Your task :: Look through the lines below for the word "left", and copy every line that has it.

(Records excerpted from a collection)
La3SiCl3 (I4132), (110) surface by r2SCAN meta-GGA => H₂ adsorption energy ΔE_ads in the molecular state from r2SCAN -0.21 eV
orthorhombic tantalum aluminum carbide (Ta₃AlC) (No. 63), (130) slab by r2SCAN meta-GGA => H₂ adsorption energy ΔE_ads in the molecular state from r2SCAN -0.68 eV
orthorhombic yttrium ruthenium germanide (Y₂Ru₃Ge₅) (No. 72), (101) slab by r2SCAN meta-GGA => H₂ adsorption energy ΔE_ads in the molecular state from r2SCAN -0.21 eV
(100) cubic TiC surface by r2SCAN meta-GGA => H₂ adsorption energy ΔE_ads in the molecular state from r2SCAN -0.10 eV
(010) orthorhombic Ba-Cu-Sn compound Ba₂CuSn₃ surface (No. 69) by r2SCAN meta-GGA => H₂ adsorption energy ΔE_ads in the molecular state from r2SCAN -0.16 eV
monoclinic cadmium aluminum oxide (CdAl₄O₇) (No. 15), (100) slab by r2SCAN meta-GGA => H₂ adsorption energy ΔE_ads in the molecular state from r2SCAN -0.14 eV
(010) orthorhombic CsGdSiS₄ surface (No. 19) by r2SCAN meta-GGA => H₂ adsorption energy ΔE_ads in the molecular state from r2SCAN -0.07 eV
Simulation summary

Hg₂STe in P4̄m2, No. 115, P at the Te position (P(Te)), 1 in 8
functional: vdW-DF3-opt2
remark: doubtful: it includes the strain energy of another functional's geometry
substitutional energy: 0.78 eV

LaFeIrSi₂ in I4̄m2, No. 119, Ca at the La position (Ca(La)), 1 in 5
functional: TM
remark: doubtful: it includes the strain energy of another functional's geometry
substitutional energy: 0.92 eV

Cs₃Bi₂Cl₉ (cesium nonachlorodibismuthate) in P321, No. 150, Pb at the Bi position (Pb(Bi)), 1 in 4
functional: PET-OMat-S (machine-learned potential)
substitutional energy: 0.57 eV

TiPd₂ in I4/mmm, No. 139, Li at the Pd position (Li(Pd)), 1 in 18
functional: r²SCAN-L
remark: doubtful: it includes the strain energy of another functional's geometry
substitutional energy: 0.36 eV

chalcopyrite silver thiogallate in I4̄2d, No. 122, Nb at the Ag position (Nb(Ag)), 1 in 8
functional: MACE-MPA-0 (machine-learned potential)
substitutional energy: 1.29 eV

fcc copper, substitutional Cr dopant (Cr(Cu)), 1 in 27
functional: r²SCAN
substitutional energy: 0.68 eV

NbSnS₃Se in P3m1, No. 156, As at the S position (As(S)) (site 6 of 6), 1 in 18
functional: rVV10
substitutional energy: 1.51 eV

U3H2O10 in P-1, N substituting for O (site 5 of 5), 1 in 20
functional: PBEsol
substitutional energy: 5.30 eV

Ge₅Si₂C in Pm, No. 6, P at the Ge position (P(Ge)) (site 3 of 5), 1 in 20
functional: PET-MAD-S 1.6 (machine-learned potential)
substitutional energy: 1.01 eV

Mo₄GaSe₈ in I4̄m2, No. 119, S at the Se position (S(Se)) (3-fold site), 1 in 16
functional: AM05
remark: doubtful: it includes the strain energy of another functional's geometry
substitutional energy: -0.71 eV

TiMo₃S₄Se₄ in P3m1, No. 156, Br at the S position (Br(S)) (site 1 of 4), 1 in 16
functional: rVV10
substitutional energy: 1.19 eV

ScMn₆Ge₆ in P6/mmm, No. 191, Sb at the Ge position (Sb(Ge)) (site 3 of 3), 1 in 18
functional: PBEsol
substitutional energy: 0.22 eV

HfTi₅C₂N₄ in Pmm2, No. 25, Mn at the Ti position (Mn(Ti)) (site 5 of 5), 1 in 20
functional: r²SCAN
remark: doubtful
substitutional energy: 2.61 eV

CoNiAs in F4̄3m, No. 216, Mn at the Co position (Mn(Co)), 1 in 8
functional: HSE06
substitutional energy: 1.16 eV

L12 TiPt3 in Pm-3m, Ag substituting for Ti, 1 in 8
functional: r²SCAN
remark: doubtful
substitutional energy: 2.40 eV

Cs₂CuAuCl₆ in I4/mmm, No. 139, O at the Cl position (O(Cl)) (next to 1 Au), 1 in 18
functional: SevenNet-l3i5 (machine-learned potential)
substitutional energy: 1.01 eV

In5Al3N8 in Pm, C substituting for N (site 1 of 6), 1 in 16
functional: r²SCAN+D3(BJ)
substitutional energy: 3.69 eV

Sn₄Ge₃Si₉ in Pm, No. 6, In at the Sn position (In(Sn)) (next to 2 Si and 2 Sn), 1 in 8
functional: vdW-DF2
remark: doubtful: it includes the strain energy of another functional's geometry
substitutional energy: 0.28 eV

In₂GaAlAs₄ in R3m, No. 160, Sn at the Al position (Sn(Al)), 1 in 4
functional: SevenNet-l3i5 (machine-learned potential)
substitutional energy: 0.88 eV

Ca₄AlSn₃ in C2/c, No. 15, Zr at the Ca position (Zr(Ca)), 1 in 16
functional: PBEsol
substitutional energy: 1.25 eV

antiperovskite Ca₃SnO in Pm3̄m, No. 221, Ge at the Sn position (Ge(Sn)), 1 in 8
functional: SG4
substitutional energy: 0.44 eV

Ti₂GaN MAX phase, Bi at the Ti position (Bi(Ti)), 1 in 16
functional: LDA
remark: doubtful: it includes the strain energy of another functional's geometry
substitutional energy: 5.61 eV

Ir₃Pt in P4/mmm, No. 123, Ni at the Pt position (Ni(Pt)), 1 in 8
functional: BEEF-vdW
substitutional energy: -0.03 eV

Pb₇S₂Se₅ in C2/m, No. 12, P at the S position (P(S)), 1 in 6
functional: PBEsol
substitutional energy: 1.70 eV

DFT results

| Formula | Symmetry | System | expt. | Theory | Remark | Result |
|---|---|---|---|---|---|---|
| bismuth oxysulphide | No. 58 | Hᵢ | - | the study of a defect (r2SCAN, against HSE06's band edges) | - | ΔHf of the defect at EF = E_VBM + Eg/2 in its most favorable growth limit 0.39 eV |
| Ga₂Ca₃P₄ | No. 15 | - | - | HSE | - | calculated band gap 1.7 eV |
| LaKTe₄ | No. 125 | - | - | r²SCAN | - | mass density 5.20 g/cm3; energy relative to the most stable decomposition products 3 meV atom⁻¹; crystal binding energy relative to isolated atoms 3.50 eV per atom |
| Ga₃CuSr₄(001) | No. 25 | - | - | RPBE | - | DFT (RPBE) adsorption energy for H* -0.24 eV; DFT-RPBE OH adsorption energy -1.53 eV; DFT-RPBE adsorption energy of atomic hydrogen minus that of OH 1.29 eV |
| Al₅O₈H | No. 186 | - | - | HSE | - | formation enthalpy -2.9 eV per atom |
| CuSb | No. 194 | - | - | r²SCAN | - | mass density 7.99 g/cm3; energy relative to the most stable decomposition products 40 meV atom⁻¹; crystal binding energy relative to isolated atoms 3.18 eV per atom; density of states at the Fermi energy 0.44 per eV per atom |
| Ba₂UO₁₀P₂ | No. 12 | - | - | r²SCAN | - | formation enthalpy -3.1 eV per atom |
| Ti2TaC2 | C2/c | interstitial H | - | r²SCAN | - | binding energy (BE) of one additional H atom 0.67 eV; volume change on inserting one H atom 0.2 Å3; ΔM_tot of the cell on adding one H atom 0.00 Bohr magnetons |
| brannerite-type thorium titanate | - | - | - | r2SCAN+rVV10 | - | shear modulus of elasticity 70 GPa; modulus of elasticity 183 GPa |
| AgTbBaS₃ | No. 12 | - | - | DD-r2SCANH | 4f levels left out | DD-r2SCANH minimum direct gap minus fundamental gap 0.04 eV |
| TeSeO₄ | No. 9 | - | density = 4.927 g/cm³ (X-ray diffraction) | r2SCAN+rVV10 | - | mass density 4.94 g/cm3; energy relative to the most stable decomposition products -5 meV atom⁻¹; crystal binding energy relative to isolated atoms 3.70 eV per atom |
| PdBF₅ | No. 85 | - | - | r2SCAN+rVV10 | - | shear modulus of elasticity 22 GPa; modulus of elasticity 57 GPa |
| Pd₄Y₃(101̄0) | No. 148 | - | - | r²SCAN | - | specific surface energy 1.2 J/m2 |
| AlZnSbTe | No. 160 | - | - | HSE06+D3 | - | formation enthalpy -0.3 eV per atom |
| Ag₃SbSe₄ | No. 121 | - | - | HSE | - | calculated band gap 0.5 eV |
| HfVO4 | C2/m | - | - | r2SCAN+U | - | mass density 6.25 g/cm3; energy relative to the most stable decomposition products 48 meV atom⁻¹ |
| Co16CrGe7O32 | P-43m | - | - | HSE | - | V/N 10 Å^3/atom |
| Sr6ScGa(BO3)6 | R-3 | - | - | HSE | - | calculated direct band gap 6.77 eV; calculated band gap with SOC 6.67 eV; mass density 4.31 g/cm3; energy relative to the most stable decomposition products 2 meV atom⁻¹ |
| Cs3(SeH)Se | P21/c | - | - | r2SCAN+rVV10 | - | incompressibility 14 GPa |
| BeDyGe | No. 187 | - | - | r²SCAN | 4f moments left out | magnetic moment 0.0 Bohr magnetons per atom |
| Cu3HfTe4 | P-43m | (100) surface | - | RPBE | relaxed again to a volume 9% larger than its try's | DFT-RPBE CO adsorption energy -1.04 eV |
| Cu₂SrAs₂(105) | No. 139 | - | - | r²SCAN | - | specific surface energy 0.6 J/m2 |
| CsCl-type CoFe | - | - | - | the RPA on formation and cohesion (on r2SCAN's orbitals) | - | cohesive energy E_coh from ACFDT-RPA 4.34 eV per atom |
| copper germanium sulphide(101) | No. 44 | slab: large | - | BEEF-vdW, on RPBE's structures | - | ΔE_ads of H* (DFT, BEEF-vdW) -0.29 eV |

Reply to the exercise ::
| AgTbBaS₃ | No. 12 | - | - | DD-r2SCANH | 4f levels left out | DD-r2SCANH minimum direct gap minus fundamental gap 0.04 eV |
| BeDyGe | No. 187 | - | - | r²SCAN | 4f moments left out | magnetic moment 0.0 Bohr magnetons per atom |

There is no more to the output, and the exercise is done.